→ **Problem**
Below are the entries; give again exactly the lines from the one mentioning "glassy Ge21As49Te20S10 (at.%);" through the one mentioning "glassy (SiO2)0.684(CaO)0.263(B2O3)0.053; DFT-r2SCAN;", inclusive.

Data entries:
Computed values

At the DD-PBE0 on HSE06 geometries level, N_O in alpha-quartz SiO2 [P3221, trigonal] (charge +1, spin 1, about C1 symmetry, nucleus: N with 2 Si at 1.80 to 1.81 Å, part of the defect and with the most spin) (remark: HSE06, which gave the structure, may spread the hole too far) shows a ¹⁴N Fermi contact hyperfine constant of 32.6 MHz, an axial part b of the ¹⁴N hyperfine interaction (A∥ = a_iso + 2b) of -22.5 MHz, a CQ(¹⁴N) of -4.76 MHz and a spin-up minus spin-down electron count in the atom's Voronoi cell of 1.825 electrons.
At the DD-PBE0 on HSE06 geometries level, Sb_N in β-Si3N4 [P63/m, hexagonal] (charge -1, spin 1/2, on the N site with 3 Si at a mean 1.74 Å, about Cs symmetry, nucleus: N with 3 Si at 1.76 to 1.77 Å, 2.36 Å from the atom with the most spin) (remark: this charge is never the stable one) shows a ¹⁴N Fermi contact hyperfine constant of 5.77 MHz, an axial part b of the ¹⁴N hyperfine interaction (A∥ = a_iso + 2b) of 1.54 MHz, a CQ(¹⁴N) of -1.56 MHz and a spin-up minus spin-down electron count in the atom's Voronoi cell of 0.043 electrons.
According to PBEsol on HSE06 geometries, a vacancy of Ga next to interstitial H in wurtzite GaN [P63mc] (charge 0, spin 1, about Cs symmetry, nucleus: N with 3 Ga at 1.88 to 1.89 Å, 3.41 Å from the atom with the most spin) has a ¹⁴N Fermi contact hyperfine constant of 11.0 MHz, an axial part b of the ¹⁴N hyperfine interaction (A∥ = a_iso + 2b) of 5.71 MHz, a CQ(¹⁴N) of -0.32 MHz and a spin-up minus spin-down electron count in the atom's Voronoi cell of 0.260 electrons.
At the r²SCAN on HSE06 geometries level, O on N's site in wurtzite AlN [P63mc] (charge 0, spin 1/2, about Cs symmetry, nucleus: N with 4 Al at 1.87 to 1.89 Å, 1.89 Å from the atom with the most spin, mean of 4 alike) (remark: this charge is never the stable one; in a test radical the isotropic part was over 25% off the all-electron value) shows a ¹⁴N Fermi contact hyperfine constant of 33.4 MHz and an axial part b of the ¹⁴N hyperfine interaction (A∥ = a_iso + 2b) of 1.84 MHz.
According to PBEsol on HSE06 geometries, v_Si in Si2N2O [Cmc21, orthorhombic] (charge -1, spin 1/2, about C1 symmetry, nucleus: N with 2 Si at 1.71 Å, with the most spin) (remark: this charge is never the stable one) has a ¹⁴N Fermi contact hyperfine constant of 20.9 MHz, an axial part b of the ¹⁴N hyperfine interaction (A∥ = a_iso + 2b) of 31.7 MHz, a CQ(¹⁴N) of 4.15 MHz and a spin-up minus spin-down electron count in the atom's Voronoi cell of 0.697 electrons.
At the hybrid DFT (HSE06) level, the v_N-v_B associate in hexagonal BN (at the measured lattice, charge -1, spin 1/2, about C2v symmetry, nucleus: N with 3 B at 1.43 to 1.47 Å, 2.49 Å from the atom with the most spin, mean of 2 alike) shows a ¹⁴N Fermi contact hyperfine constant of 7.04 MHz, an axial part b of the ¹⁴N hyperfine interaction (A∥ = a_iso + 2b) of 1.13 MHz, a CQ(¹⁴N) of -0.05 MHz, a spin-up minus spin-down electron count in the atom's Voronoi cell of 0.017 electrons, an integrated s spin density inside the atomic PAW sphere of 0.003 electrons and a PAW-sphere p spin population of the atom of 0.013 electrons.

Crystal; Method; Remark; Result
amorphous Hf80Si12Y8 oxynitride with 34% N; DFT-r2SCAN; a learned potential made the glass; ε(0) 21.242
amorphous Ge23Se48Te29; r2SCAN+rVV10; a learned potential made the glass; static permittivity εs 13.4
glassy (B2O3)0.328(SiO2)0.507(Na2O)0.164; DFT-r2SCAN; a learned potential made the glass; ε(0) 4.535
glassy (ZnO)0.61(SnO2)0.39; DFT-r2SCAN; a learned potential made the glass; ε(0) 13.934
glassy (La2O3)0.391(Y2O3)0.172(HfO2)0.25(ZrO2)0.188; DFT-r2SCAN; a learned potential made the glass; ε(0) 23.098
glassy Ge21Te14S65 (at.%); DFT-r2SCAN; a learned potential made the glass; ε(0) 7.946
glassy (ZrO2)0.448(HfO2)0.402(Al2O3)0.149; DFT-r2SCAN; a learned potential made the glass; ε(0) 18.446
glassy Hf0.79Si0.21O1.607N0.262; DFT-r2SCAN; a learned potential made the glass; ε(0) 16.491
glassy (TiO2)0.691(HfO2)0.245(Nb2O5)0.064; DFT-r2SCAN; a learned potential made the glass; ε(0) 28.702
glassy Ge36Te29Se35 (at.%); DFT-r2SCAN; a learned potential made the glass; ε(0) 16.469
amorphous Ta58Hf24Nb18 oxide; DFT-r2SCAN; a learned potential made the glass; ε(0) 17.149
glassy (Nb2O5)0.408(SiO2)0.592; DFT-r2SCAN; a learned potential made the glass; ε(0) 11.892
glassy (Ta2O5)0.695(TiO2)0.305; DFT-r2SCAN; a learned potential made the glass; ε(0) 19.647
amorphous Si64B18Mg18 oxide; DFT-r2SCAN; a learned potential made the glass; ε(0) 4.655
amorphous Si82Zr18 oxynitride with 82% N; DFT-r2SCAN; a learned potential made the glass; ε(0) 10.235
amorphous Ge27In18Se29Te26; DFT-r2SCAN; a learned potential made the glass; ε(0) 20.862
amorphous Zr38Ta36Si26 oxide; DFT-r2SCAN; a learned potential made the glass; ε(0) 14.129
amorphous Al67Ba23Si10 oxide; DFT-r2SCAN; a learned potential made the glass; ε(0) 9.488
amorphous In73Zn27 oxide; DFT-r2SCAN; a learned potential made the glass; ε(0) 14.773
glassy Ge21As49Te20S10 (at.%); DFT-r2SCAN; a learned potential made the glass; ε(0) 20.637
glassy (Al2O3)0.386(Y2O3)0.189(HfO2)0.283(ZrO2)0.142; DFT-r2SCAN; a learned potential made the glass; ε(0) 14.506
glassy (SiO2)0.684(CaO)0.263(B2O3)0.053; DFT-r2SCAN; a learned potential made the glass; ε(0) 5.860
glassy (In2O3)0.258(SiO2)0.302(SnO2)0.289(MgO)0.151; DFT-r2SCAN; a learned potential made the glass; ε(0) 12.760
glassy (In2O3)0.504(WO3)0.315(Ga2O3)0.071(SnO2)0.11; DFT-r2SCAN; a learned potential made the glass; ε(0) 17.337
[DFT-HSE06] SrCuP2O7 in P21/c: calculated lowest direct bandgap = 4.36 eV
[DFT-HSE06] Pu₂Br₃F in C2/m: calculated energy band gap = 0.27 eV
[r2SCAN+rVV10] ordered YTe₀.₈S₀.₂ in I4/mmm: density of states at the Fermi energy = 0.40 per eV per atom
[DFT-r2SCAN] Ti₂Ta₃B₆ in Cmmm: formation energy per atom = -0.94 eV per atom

--

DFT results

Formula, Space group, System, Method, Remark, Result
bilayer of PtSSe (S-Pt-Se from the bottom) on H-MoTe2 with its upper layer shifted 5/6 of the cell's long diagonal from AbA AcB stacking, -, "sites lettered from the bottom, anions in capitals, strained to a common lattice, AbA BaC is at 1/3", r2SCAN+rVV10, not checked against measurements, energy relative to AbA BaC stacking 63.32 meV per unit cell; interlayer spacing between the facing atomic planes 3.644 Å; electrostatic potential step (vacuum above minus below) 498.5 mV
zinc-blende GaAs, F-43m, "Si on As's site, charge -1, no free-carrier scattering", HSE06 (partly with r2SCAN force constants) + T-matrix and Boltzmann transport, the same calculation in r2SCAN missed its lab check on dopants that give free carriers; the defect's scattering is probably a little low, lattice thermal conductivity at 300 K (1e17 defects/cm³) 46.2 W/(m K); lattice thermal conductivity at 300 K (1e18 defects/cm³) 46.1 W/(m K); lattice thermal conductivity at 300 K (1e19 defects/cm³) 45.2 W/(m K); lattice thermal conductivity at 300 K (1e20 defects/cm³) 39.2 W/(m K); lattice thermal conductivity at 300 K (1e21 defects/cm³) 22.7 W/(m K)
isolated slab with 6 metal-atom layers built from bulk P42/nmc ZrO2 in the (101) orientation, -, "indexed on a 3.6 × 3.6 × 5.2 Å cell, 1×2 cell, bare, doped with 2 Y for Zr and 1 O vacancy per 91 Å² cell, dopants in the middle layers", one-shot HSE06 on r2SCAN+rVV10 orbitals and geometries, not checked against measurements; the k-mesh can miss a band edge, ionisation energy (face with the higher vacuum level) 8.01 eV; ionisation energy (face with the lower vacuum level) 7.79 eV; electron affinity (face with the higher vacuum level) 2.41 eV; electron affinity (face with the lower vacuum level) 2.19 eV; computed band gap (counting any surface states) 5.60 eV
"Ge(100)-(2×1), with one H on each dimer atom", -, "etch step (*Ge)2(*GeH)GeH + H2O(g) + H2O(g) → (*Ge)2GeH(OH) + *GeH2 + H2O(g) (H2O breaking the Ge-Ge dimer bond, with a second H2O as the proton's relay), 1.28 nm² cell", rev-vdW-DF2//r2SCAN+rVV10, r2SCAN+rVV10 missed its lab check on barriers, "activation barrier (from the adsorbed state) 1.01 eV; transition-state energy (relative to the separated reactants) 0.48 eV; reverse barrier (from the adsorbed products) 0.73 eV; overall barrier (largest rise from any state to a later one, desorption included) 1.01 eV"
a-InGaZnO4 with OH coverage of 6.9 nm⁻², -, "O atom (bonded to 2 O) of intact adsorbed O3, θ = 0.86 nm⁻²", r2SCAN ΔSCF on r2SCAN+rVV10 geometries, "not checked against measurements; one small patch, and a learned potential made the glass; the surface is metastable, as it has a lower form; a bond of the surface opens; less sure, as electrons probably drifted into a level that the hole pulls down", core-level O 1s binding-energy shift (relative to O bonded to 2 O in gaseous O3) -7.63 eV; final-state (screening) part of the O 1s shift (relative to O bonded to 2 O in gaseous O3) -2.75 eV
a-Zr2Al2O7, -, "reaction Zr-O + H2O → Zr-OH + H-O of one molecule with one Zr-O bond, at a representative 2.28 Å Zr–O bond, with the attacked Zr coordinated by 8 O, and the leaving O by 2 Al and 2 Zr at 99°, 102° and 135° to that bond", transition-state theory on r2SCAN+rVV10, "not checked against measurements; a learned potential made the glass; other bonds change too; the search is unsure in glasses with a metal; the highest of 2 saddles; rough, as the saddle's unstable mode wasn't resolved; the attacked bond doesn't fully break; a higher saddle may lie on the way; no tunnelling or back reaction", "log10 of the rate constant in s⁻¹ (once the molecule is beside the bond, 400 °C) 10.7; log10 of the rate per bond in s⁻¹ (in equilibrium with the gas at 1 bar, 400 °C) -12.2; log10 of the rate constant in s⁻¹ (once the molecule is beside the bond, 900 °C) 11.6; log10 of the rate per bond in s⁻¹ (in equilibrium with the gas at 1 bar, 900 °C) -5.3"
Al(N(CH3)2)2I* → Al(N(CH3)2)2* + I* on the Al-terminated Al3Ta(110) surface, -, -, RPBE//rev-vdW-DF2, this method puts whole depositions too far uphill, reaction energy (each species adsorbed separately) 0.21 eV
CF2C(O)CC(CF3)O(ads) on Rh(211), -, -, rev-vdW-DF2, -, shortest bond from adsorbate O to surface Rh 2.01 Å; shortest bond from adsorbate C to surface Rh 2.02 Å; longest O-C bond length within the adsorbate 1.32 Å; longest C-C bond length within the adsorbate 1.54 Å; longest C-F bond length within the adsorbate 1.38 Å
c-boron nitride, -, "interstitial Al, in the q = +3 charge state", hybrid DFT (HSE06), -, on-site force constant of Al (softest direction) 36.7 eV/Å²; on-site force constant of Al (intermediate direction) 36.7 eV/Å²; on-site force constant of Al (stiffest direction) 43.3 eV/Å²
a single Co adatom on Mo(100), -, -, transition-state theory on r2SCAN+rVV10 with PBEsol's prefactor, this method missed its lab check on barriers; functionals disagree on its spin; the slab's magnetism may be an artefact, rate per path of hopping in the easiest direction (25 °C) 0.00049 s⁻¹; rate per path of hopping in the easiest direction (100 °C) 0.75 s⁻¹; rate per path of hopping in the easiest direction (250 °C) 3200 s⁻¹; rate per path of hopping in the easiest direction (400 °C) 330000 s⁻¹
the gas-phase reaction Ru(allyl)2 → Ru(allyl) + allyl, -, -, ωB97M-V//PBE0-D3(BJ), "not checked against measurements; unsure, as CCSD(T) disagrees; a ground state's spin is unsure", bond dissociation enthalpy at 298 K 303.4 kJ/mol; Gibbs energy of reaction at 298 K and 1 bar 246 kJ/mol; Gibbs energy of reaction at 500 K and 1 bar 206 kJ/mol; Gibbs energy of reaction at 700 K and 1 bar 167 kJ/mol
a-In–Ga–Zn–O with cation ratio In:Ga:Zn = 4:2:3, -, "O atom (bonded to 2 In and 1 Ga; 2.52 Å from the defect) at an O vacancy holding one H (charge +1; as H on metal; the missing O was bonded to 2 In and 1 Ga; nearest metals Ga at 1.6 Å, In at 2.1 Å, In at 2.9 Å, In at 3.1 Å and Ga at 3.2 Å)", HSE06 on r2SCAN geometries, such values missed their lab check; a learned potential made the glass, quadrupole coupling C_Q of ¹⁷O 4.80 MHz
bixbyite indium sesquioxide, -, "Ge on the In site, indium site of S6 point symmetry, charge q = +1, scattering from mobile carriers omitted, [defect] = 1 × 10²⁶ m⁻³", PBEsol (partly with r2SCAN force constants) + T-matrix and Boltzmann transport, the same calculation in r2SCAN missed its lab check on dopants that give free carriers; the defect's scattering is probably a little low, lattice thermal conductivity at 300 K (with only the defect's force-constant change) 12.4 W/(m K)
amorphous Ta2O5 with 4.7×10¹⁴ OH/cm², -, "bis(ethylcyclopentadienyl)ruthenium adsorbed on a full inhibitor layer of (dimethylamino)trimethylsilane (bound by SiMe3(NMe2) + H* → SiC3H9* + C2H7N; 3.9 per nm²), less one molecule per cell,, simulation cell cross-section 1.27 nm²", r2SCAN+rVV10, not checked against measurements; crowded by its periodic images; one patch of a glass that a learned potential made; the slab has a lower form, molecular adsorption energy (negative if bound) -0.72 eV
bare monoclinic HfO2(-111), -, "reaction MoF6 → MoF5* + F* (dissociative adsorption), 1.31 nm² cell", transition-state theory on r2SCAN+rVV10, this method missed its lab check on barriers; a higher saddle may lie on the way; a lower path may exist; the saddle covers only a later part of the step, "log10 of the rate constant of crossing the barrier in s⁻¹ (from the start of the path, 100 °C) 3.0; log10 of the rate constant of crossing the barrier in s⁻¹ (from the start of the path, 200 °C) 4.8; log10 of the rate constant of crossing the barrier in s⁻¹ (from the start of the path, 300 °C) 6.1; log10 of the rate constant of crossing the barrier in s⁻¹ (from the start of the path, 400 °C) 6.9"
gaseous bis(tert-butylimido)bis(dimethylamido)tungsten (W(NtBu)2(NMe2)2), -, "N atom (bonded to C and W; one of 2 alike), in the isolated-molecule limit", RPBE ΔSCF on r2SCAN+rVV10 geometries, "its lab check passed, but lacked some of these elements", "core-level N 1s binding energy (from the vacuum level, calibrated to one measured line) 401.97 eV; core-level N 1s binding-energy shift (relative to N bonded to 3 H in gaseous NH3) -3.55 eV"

...

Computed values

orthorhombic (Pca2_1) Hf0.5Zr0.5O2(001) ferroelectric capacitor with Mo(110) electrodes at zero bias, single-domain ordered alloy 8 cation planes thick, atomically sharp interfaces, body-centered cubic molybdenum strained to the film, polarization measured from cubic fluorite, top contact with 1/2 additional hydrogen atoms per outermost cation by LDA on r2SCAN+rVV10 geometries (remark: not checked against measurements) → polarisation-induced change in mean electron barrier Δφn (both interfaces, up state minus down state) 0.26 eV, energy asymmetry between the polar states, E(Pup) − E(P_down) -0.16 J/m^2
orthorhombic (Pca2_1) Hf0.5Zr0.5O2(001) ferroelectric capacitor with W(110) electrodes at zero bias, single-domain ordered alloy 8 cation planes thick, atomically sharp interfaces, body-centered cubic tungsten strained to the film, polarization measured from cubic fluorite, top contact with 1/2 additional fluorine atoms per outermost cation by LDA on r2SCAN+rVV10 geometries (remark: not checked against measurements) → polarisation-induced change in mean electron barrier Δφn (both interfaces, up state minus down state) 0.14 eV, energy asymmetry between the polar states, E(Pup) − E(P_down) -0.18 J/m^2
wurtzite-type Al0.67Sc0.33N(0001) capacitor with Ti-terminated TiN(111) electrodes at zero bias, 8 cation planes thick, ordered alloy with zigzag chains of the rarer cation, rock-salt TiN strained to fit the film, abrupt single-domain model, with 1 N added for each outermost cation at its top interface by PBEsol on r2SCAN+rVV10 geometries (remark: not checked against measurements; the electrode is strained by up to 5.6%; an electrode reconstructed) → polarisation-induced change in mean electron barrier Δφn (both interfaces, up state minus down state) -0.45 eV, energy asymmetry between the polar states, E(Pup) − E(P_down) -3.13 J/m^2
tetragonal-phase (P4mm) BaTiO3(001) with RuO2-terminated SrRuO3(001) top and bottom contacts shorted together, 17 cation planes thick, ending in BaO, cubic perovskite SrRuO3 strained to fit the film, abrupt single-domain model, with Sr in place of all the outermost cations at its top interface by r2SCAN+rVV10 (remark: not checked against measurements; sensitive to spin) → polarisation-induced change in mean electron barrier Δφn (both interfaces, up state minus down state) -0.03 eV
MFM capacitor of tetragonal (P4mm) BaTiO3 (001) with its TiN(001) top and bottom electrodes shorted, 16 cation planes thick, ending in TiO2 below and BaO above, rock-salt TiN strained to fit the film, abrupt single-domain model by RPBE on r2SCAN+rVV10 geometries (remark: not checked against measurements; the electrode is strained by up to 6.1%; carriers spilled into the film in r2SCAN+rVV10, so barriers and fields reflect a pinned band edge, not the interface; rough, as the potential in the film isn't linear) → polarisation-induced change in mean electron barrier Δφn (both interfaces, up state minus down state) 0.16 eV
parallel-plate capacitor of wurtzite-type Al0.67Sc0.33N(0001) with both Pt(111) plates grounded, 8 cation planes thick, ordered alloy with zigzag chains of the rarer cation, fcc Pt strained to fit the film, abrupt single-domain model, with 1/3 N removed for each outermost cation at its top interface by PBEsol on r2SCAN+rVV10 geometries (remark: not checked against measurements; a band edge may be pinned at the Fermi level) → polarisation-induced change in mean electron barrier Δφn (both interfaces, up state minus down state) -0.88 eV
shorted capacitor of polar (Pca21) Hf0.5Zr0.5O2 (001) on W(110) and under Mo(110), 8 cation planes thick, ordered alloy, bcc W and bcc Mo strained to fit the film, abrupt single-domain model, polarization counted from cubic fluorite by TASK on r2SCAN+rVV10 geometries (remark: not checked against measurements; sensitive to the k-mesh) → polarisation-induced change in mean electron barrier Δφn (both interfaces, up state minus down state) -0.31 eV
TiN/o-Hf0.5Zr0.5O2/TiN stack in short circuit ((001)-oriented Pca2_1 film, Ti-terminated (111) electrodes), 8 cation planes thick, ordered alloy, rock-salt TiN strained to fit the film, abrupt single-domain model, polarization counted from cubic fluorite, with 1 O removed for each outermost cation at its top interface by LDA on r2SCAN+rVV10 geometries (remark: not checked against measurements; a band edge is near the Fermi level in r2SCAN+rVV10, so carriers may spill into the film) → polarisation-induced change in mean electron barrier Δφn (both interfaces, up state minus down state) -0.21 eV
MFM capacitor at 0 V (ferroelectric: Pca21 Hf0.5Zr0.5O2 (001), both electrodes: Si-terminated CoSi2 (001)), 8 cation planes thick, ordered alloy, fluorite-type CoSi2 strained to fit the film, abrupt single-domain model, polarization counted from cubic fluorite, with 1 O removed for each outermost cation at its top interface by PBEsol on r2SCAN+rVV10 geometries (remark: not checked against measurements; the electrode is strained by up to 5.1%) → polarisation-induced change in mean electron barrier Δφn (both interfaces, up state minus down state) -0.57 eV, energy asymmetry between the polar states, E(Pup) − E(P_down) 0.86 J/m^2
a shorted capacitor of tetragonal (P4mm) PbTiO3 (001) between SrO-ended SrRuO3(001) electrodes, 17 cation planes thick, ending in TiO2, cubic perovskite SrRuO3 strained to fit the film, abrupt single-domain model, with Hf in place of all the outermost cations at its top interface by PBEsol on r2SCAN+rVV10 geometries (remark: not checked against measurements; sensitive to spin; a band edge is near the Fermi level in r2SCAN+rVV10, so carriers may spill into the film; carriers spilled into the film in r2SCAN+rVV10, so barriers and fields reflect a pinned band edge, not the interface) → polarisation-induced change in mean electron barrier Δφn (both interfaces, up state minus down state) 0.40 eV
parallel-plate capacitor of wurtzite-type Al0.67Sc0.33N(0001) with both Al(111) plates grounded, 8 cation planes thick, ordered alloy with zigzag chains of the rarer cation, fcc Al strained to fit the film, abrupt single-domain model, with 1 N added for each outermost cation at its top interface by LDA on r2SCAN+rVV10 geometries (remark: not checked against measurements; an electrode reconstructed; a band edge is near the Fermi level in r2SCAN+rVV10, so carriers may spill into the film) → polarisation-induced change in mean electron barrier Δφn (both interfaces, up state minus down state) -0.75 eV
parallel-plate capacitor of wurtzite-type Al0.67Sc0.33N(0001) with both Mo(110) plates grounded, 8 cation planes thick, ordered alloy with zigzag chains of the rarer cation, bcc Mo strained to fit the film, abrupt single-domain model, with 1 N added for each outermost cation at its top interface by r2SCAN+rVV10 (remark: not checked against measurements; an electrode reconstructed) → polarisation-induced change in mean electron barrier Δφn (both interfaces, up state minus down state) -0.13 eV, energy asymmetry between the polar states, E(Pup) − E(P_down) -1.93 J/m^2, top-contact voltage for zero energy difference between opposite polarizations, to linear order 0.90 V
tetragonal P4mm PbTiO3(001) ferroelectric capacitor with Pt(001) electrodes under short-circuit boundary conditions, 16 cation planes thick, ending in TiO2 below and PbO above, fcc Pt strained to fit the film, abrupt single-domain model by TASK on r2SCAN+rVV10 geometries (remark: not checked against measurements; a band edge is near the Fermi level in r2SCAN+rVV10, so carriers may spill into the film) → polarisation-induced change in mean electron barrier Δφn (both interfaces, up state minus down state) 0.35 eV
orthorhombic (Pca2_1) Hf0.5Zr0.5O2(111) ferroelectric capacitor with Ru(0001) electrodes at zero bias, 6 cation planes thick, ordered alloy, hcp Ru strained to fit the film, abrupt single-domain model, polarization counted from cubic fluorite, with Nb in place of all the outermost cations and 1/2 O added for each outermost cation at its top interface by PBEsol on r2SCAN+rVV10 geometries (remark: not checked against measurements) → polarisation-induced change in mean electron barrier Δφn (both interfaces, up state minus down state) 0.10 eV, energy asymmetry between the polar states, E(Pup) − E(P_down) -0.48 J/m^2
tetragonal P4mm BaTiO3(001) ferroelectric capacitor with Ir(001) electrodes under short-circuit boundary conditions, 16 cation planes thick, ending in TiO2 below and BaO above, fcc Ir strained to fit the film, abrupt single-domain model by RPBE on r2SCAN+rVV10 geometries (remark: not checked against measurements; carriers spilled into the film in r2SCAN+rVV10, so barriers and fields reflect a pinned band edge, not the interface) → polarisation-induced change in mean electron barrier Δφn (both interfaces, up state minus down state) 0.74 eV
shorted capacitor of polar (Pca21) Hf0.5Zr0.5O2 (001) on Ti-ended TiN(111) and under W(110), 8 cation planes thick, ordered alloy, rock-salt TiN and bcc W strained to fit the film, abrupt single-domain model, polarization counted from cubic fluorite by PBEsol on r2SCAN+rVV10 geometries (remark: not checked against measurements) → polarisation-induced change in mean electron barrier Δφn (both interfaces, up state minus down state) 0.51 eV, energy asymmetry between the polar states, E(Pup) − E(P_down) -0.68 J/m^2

→ **Result for this exercise**
glassy Ge21As49Te20S10 (at.%); DFT-r2SCAN; a learned potential made the glass; ε(0) 20.637
glassy (Al2O3)0.386(Y2O3)0.189(HfO2)0.283(ZrO2)0.142; DFT-r2SCAN; a learned potential made the glass; ε(0) 14.506
glassy (SiO2)0.684(CaO)0.263(B2O3)0.053; DFT-r2SCAN; a learned potential made the glass; ε(0) 5.860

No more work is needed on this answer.